* HOW TO COMPLETE THIS TASK: Lines of the listing below that contain the string "product" are to be returned.

___

[HISS] N on O's site in amorphous Ga-Zn oxide (Ga:Zn = 1:5), at an O site originally bonded to Ga at 1.87 Å, Zn at 2.02 Å, Zn at 2.03 Å, Zn at 2.12 Å (remark: a learned potential made the glass; not checked against measurements, and a related check on crystals missed; one site in one model): (+1/-1) defect level below the bottom of the conduction band = 1.57 eV, (+1/-1) defect level above the top of the valence band = 1.83 eV
[BEEF-vdW on rev-vdW-DF2 geometries] pristine α-Al2O3(0001), ordered monolayer of the carboxylic acid C12H22O2 (R-COOH → RCOO* + H*, R = undec-10-enyl, H* on a surface anion), 2-molecule cell, 3.41 molecules/nm² (remark: this kind of calculation missed its lab check; such changes were mostly too negative): work function change upon coating (vacuum level shift, no band bending) = -0.50 eV
[rev-vdW-DF2] surface-bound AlBr2Cl on aluminum-terminated Al3Ti(110) (remark: this method missed its lab check): Ead (negative = bound) = -2.16 eV, reaction energy to form it from solid aluminum and gaseous HBr, HCl and H2 = -5.15 eV
[r2SCAN+rVV10] amorphous-phase HfO2, θ(F) = 6.7 nm⁻², reaction Hf(C2H5)2* + 2 F* → Hf vacancy + HfF2(C2H5)2(g) at a top Hf atom (originally bonded to 5 F and 1 O), simulation cell with a 1.19 nm² cross-section parallel to the surface (remark: not checked against measurements; a state may be metastable; one patch of a glass that a learned potential made; the surface is metastable, as it has a lower form): ΔE_des of the etch product = 4.10 eV
[ωB97M-V/SMD//B3LYP-D4] first transition structure for hydrolytic Si–O bond scission aided by H2SO4 in Si(OSiH3)F2-OSiH3 (a molecular model of SiO2) in aqueous medium, 3 further explicit waters, etchant at 1 mol/L, its parts already together, associative path; at this point: Si-O forms: Wiberg bond index of the Si–O bond to the leaving group = 0.75, IAO-derived charge of the silicon center = 2.01 e, net atomic charge of the leaving O from IAO population analysis = -1.01 e, Wiberg index of the developing Si···O bond = 0.21
[optB88-vdW//r2SCAN+rVV10] 2×1-reconstructed Si(100) with both atoms of each dimer terminated by one H apiece, tetrakis(ethylmethylamido)hafnium adsorbed, cell footprint 1.18 nm² (remark: not checked against measurements): adsorption energy of the intact molecule, negative when bound = -1.07 eV
[ωB97M-V//ωB97X-D3(BJ)] gas-phase dissociative electron attachment e⁻ + SeH(OEt) → SeH + OEt⁻ (remark: not checked against measurements): thermochemical threshold Eth(0 K) = 0.52 eV
[r2SCAN+rVV10] single Mo adatom on Pt(1 ML, pseudomorphic)/Ru(0001) (remark: the added element's arrangement is assumed): shortest distance to an Pt atom at the most stable adsorption site = 2.60 angstrom, vertical distance above the outermost atom of the clean surface, at the minimum-energy site = 2.07 angstrom, Bader partial charge at the energetically preferred site = 0.83 e, adatom local spin magnetic moment, magnitude, by Hirshfeld analysis at the energetically most favorable site = 3.40 μB, energy in the hcp hollow less that in the fcc hollow = -0.025 eV
[ωB97M-V/C-PCM//B3LYP-D4] aqueous cleavage of the Si-Si bond of Si(AsH2)(SiH3)(OH)-SiH3 (a cluster model of silicon with arsenic) by HF, 3 added explicit waters, c(etchant) = 1 mol/L, along the associative path (remark: this method missed its lab check): G(reactant complex) − G(separated reactants) at 25 °C = 21.7 kJ/mol, first transition-state Gibbs energy referenced to infinitely separated reactants (silicon–fluorine bond formation and 2 hydrogen transfers, 25 °C) = 63.7 kJ/mol, G_rel of the intermediate (adduct, 25 °C, separated reactants as reference) = 52.5 kJ/mol, free energy of the second transition state (Si–Si bond breaking, 2 hydrogen transfers) with respect to the isolated reactants at 25 °C = 107.6 kJ/mol, Gibbs free energy of the product complex relative to the separated reactants at 25 °C = -89.0 kJ/mol
[LAK on r2SCAN geometries] low-density a-InGaZnO4 (ρ = 5.24 g/cm³), In atom (bonded to 4 O; 3.94 Å from the defect) at an O vacancy (charge 0; the missing O was bonded to 1 In, 1 Ga and 1 Zn; nearest metals Zn at 1.7 Å, In at 1.7 Å, Ga at 2.8 Å, In at 3.1 Å and Ga at 3.3 Å) (remark: such values missed their lab check, which had only other elements; a learned potential made the glass; the sign means little, as η is near 1): QCC C_Q for In-115 = 278 MHz
[CCSD(T)//ωB97X-D3(BJ)] the gas-phase dissociative electron attachment e⁻ + nBuOH → nBu + OH⁻, parent molecule: 1-butanol (remark: not checked against measurements): thermochemical threshold Eth(0 K) = 2.19 eV
[RPA@PBEsol//r2SCAN+rVV10] HCl on hydroxylated h-La2O3(0001) (10.0 OH/nm²), undissociated, 0.83 molecules/nm² (remark: not checked against measurements; one of several forms of this termination; the surface is metastable, as it has a lower form; at best metastable, as a reacted form is lower in r2SCAN+rVV10): energy of adsorption, negative when adsorption is favorable = -0.10 eV
[RPBE//rev-vdW-DF2] CH3C(O)O on the (111) surface of iridium precovered with 9.7 oxygen atoms per nm², 1.03 nm² of surface per periodic cell (remark: the same calculation in rev-vdW-DF2 missed its lab check on clean surfaces; the layer rearranges into a higher form than its reference, and a lower one may exist; the search may have missed a lower arrangement of the layer): reaction energy to form it from the gases CH4, H2O and H2 = 3.40 eV, coverage-induced change in adsorption energy from the clean surface (positive if weaker) = 0.90 eV
[ωB97M-V/C-PCM//B3LYP-D4] the aqueous oxidation of the Si-H bond of Si(OSiH3)3-H (a cluster model of silicon's native oxide) by H2O2 with HCl, 3 further explicit waters, etchant at 1 mol/L, its parts already together, multistep oxidation (remark: this method missed its lab check; the change with temperature is unreliable): decadic logarithm of the Eyring–Polanyi rate per bond in s⁻¹ at 80 °C with the pre-formed etchant complex at 1 mol dm⁻³ = -7.9
[ωB97X-D3(BJ)] gaseous FeO(OH), name: hydroxooxoiron (remark: a ground state's spin is unsure): vibrational wavenumber in the harmonic approximation (mode 1 out of 6, lowest first) = 35 cm^-1, vibrational wavenumber in the harmonic approximation (mode 2 out of 6, lowest first) = 48 cm^-1, vibrational wavenumber in the harmonic approximation (mode 3 out of 6, lowest first) = 429 cm^-1, vibrational wavenumber in the harmonic approximation (mode 4 out of 6, lowest first) = 686 cm^-1, vibrational wavenumber in the harmonic approximation (mode 5 out of 6, lowest first) = 934 cm^-1, vibrational wavenumber in the harmonic approximation (mode 6 out of 6, lowest first) = 3979 cm^-1
[r2SCAN] amorphous In-Ga-Zn oxide (In:Ga:Zn = 2:1:3), In atom (with a share of the trapped electrons; neighbours O at 2.17, 2.20, 2.38 and 2.52 Å; nearest metal Zn at 2.80 Å; 1.74 Å from the defect) at an O vacancy (charge 0; the missing O was bonded to 1 In, 1 Ga and 2 Zn; nearest metals Zn at 1.7 Å, In at 1.7 Å, Ga at 2.0 Å, Zn at 2.4 Å and Zn at 3.5 Å) (remark: a learned potential made the glass; it may ionize in a larger cell; includes a lasting rearrangement of the glass): additional s electron count in the atom's sphere compared with its defect-free value = 0.23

___

* REPLY TO THE TASK:
[r2SCAN+rVV10] amorphous-phase HfO2, θ(F) = 6.7 nm⁻², reaction Hf(C2H5)2* + 2 F* → Hf vacancy + HfF2(C2H5)2(g) at a top Hf atom (originally bonded to 5 F and 1 O), simulation cell with a 1.19 nm² cross-section parallel to the surface (remark: not checked against measurements; a state may be metastable; one patch of a glass that a learned potential made; the surface is metastable, as it has a lower form): ΔE_des of the etch product = 4.10 eV
[ωB97M-V/C-PCM//B3LYP-D4] aqueous cleavage of the Si-Si bond of Si(AsH2)(SiH3)(OH)-SiH3 (a cluster model of silicon with arsenic) by HF, 3 added explicit waters, c(etchant) = 1 mol/L, along the associative path (remark: this method missed its lab check): G(reactant complex) − G(separated reactants) at 25 °C = 21.7 kJ/mol, first transition-state Gibbs energy referenced to infinitely separated reactants (silicon–fluorine bond formation and 2 hydrogen transfers, 25 °C) = 63.7 kJ/mol, G_rel of the intermediate (adduct, 25 °C, separated reactants as reference) = 52.5 kJ/mol, free energy of the second transition state (Si–Si bond breaking, 2 hydrogen transfers) with respect to the isolated reactants at 25 °C = 107.6 kJ/mol, Gibbs free energy of the product complex relative to the separated reactants at 25 °C = -89.0 kJ/mol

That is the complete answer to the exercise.